● **WHAT YOU NEED TO DO**: What lines of the data below hold "effective"? Show them.

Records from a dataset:
+ + + + +

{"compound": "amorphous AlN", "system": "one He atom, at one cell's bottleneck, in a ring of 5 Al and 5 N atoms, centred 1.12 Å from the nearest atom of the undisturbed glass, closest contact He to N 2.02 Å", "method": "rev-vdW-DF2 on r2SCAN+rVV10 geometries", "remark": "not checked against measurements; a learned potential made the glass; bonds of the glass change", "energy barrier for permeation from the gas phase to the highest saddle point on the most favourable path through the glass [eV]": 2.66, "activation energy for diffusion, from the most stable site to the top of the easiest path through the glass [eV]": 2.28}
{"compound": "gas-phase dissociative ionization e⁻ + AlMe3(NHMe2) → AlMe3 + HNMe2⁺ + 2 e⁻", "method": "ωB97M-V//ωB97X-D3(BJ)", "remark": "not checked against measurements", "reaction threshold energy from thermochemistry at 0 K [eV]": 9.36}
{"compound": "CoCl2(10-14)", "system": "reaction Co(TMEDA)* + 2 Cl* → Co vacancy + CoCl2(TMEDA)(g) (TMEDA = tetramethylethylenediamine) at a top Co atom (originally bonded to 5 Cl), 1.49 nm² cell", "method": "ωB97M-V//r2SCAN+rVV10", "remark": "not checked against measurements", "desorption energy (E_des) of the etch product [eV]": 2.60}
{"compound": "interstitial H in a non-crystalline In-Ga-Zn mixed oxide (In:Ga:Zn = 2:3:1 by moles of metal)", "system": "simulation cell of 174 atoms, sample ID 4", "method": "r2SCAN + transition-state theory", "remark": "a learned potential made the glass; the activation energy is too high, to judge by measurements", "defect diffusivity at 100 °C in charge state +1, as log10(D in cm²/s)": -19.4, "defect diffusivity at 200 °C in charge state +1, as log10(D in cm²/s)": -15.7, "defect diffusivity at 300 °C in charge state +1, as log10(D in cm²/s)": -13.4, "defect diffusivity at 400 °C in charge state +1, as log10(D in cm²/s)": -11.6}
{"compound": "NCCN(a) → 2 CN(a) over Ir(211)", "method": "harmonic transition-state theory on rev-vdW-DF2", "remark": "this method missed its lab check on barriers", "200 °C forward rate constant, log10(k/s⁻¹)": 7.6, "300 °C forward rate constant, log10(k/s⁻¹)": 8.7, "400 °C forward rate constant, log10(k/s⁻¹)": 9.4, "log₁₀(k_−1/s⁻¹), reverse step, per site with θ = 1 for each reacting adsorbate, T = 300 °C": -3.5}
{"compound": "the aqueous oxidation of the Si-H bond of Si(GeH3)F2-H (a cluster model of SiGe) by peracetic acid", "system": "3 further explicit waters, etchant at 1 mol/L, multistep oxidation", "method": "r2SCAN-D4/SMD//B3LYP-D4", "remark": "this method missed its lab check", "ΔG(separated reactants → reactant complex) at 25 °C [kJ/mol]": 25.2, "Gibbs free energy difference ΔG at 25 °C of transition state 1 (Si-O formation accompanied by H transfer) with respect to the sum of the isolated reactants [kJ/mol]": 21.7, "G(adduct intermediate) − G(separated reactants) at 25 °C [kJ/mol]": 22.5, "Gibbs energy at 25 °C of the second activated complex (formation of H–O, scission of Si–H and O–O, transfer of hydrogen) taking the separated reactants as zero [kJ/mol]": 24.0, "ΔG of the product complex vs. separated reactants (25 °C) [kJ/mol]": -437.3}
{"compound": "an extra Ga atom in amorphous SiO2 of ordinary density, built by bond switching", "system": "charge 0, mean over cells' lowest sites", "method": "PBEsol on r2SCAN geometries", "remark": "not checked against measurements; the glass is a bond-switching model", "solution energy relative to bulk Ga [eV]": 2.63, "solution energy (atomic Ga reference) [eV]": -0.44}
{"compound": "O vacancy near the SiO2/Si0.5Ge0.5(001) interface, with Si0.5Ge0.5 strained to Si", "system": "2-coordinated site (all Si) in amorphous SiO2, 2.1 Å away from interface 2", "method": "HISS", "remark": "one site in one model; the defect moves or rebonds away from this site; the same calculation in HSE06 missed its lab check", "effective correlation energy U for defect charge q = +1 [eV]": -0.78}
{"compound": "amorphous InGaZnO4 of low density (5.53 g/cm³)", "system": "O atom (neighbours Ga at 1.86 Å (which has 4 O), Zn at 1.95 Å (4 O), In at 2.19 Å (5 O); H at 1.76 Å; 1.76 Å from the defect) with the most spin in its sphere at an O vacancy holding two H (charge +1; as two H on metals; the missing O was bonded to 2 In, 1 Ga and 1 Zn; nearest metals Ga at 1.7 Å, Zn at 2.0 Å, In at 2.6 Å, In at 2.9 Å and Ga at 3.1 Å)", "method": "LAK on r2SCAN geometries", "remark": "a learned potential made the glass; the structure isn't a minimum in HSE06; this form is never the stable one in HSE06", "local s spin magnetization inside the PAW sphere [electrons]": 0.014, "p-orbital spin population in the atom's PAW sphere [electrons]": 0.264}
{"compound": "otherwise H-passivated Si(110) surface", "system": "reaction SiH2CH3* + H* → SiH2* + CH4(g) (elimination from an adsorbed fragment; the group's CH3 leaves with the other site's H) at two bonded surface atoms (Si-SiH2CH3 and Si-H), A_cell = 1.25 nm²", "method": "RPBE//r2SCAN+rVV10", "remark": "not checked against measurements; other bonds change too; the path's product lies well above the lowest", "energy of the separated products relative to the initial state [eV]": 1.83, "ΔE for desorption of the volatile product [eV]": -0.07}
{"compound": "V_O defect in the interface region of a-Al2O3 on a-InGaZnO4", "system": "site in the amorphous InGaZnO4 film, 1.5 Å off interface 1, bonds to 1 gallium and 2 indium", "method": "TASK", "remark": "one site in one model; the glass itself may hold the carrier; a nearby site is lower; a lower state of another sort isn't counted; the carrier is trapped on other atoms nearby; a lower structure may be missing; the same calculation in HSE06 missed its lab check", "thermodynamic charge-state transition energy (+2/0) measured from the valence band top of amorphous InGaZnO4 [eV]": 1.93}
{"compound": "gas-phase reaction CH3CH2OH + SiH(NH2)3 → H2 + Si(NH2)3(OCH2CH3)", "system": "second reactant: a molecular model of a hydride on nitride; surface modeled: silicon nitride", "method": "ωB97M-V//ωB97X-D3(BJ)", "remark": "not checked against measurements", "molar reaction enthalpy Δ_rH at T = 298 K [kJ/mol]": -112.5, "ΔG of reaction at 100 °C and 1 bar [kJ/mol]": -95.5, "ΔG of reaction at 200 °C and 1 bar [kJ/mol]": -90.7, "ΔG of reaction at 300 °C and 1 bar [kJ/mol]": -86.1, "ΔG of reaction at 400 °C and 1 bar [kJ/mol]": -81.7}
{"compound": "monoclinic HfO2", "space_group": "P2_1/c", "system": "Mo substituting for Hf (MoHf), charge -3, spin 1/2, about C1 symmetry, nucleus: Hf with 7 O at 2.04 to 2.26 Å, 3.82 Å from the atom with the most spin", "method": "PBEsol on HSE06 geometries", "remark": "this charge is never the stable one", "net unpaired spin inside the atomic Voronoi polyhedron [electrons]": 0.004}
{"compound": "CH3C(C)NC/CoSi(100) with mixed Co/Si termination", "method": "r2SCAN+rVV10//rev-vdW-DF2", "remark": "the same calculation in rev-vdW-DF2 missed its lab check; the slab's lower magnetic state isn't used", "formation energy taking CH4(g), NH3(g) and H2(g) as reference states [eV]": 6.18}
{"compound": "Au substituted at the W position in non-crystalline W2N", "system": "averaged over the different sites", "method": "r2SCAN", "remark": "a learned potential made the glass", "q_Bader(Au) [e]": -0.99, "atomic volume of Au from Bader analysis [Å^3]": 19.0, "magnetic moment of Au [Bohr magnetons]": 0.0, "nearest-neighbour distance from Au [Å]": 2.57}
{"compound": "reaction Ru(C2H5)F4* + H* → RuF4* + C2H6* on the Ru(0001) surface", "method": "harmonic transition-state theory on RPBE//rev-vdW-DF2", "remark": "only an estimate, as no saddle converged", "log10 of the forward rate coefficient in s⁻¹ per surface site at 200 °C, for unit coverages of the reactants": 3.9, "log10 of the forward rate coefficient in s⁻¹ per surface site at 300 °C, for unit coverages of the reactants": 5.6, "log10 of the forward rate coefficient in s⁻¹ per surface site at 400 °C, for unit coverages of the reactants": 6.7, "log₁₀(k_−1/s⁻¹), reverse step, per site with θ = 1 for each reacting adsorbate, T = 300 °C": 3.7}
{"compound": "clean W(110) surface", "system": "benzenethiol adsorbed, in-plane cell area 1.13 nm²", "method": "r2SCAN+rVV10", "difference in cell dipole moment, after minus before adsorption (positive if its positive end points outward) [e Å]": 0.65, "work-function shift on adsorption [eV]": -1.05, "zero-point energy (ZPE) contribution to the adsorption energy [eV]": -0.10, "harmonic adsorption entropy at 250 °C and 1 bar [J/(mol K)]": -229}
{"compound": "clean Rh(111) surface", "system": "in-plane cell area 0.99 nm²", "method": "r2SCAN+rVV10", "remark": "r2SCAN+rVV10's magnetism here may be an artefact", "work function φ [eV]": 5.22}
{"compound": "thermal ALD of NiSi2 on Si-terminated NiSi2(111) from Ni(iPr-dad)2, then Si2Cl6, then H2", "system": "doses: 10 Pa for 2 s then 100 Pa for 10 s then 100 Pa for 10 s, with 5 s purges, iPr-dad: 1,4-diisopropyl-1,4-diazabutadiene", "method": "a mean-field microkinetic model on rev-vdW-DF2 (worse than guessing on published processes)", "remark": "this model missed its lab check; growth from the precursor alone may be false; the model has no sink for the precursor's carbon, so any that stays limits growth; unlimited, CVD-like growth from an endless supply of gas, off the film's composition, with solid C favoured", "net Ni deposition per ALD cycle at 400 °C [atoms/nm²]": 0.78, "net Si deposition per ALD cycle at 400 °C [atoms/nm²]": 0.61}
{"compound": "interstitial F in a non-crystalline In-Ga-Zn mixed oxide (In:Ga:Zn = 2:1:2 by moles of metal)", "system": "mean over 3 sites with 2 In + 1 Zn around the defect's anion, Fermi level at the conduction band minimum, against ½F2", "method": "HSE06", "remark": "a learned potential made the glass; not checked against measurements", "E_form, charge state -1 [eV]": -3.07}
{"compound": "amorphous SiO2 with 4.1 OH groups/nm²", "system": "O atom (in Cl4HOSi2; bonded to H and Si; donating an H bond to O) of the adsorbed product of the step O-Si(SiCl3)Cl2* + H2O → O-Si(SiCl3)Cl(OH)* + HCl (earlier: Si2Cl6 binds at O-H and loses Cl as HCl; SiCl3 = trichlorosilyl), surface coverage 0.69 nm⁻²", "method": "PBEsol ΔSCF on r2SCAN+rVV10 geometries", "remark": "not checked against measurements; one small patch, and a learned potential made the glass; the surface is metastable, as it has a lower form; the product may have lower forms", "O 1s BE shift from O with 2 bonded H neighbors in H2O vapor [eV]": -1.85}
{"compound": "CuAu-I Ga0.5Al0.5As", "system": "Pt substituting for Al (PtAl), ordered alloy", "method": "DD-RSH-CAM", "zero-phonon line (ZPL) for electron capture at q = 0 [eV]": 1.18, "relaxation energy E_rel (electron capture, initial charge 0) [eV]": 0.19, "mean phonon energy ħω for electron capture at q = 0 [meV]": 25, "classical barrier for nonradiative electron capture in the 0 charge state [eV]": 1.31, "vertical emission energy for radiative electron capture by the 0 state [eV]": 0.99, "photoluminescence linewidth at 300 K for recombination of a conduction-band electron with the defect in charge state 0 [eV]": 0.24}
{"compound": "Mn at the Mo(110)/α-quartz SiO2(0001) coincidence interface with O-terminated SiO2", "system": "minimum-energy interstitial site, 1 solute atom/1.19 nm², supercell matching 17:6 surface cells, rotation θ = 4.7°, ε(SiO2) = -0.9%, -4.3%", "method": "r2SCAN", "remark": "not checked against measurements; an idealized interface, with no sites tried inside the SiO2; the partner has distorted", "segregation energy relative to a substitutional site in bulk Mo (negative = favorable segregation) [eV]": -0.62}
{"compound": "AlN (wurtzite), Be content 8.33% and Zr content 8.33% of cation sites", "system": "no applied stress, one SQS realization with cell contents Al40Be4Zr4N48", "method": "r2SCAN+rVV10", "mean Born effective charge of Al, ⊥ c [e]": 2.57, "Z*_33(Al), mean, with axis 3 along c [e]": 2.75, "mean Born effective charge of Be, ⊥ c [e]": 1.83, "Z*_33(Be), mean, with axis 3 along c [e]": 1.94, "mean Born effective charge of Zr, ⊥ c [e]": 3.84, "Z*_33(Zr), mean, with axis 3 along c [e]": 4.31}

+ + + + +

● **OUTPUT**:
{"compound": "O vacancy near the SiO2/Si0.5Ge0.5(001) interface, with Si0.5Ge0.5 strained to Si", "system": "2-coordinated site (all Si) in amorphous SiO2, 2.1 Å away from interface 2", "method": "HISS", "remark": "one site in one model; the defect moves or rebonds away from this site; the same calculation in HSE06 missed its lab check", "effective correlation energy U for defect charge q = +1 [eV]": -0.78}
{"compound": "AlN (wurtzite), Be content 8.33% and Zr content 8.33% of cation sites", "system": "no applied stress, one SQS realization with cell contents Al40Be4Zr4N48", "method": "r2SCAN+rVV10", "mean Born effective charge of Al, ⊥ c [e]": 2.57, "Z*_33(Al), mean, with axis 3 along c [e]": 2.75, "mean Born effective charge of Be, ⊥ c [e]": 1.83, "Z*_33(Be), mean, with axis 3 along c [e]": 1.94, "mean Born effective charge of Zr, ⊥ c [e]": 3.84, "Z*_33(Zr), mean, with axis 3 along c [e]": 4.31}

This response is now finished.